*Task goal:* Precise copying is required. Return the data below in full.

Collected data:

========================================

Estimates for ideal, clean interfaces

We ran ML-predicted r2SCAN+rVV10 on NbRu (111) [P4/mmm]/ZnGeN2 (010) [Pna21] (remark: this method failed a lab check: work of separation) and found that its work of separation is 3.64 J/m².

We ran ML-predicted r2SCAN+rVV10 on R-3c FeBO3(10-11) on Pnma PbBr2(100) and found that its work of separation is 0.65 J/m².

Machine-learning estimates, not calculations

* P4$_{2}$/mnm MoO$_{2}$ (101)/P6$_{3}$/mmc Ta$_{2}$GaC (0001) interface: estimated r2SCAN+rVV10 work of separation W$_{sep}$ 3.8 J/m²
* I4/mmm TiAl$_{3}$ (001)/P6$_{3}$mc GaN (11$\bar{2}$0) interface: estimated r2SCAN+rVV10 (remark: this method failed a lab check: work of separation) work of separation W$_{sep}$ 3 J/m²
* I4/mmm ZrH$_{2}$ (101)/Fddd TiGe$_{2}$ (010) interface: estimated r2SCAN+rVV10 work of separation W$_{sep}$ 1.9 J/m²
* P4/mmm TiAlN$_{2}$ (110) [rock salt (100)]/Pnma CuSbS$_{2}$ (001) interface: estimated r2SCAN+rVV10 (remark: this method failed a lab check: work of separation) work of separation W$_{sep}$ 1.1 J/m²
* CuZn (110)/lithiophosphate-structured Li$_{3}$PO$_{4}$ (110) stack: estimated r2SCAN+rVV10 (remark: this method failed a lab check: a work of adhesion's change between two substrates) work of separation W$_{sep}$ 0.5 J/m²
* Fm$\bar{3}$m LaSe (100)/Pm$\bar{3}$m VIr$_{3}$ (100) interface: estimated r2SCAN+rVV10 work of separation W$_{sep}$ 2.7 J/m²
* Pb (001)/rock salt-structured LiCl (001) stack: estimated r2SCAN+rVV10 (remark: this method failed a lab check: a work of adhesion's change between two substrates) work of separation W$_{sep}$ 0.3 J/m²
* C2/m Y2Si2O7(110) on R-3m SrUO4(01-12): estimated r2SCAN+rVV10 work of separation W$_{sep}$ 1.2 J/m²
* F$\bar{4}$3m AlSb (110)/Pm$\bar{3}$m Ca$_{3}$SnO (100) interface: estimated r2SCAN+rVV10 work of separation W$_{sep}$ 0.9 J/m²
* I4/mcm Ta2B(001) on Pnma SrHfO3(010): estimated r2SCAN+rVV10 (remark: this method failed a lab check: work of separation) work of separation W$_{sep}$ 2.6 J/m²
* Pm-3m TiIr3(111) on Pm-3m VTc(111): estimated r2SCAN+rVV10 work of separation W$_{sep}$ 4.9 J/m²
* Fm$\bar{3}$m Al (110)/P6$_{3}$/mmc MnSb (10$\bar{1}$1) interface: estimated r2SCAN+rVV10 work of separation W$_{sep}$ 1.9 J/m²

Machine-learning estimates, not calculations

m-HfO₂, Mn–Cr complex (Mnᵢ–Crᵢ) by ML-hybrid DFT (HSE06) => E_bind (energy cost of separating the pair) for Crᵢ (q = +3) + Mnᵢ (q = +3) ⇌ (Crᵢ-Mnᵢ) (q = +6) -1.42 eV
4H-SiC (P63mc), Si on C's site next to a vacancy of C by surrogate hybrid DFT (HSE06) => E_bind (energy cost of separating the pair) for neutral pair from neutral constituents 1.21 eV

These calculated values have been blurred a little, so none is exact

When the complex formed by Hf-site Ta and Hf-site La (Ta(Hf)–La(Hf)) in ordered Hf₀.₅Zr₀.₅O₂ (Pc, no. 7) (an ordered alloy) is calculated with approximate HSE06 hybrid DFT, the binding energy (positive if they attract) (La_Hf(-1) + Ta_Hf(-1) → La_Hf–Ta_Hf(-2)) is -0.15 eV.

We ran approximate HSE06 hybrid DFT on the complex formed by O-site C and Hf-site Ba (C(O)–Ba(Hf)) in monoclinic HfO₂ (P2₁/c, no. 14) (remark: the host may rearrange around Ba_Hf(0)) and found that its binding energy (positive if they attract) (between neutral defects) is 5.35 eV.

========================================

*Output of the task:*
Estimates for ideal, clean interfaces

We ran ML-predicted r2SCAN+rVV10 on NbRu (111) [P4/mmm]/ZnGeN2 (010) [Pna21] (remark: this method failed a lab check: work of separation) and found that its work of separation is 3.64 J/m².

We ran ML-predicted r2SCAN+rVV10 on R-3c FeBO3(10-11) on Pnma PbBr2(100) and found that its work of separation is 0.65 J/m².

Machine-learning estimates, not calculations

* P4$_{2}$/mnm MoO$_{2}$ (101)/P6$_{3}$/mmc Ta$_{2}$GaC (0001) interface: estimated r2SCAN+rVV10 work of separation W$_{sep}$ 3.8 J/m²
* I4/mmm TiAl$_{3}$ (001)/P6$_{3}$mc GaN (11$\bar{2}$0) interface: estimated r2SCAN+rVV10 (remark: this method failed a lab check: work of separation) work of separation W$_{sep}$ 3 J/m²
* I4/mmm ZrH$_{2}$ (101)/Fddd TiGe$_{2}$ (010) interface: estimated r2SCAN+rVV10 work of separation W$_{sep}$ 1.9 J/m²
* P4/mmm TiAlN$_{2}$ (110) [rock salt (100)]/Pnma CuSbS$_{2}$ (001) interface: estimated r2SCAN+rVV10 (remark: this method failed a lab check: work of separation) work of separation W$_{sep}$ 1.1 J/m²
* CuZn (110)/lithiophosphate-structured Li$_{3}$PO$_{4}$ (110) stack: estimated r2SCAN+rVV10 (remark: this method failed a lab check: a work of adhesion's change between two substrates) work of separation W$_{sep}$ 0.5 J/m²
* Fm$\bar{3}$m LaSe (100)/Pm$\bar{3}$m VIr$_{3}$ (100) interface: estimated r2SCAN+rVV10 work of separation W$_{sep}$ 2.7 J/m²
* Pb (001)/rock salt-structured LiCl (001) stack: estimated r2SCAN+rVV10 (remark: this method failed a lab check: a work of adhesion's change between two substrates) work of separation W$_{sep}$ 0.3 J/m²
* C2/m Y2Si2O7(110) on R-3m SrUO4(01-12): estimated r2SCAN+rVV10 work of separation W$_{sep}$ 1.2 J/m²
* F$\bar{4}$3m AlSb (110)/Pm$\bar{3}$m Ca$_{3}$SnO (100) interface: estimated r2SCAN+rVV10 work of separation W$_{sep}$ 0.9 J/m²
* I4/mcm Ta2B(001) on Pnma SrHfO3(010): estimated r2SCAN+rVV10 (remark: this method failed a lab check: work of separation) work of separation W$_{sep}$ 2.6 J/m²
* Pm-3m TiIr3(111) on Pm-3m VTc(111): estimated r2SCAN+rVV10 work of separation W$_{sep}$ 4.9 J/m²
* Fm$\bar{3}$m Al (110)/P6$_{3}$/mmc MnSb (10$\bar{1}$1) interface: estimated r2SCAN+rVV10 work of separation W$_{sep}$ 1.9 J/m²

Machine-learning estimates, not calculations

m-HfO₂, Mn–Cr complex (Mnᵢ–Crᵢ) by ML-hybrid DFT (HSE06) => E_bind (energy cost of separating the pair) for Crᵢ (q = +3) + Mnᵢ (q = +3) ⇌ (Crᵢ-Mnᵢ) (q = +6) -1.42 eV
4H-SiC (P63mc), Si on C's site next to a vacancy of C by surrogate hybrid DFT (HSE06) => E_bind (energy cost of separating the pair) for neutral pair from neutral constituents 1.21 eV

These calculated values have been blurred a little, so none is exact

When the complex formed by Hf-site Ta and Hf-site La (Ta(Hf)–La(Hf)) in ordered Hf₀.₅Zr₀.₅O₂ (Pc, no. 7) (an ordered alloy) is calculated with approximate HSE06 hybrid DFT, the binding energy (positive if they attract) (La_Hf(-1) + Ta_Hf(-1) → La_Hf–Ta_Hf(-2)) is -0.15 eV.

We ran approximate HSE06 hybrid DFT on the complex formed by O-site C and Hf-site Ba (C(O)–Ba(Hf)) in monoclinic HfO₂ (P2₁/c, no. 14) (remark: the host may rearrange around Ba_Hf(0)) and found that its binding energy (positive if they attract) (between neutral defects) is 5.35 eV.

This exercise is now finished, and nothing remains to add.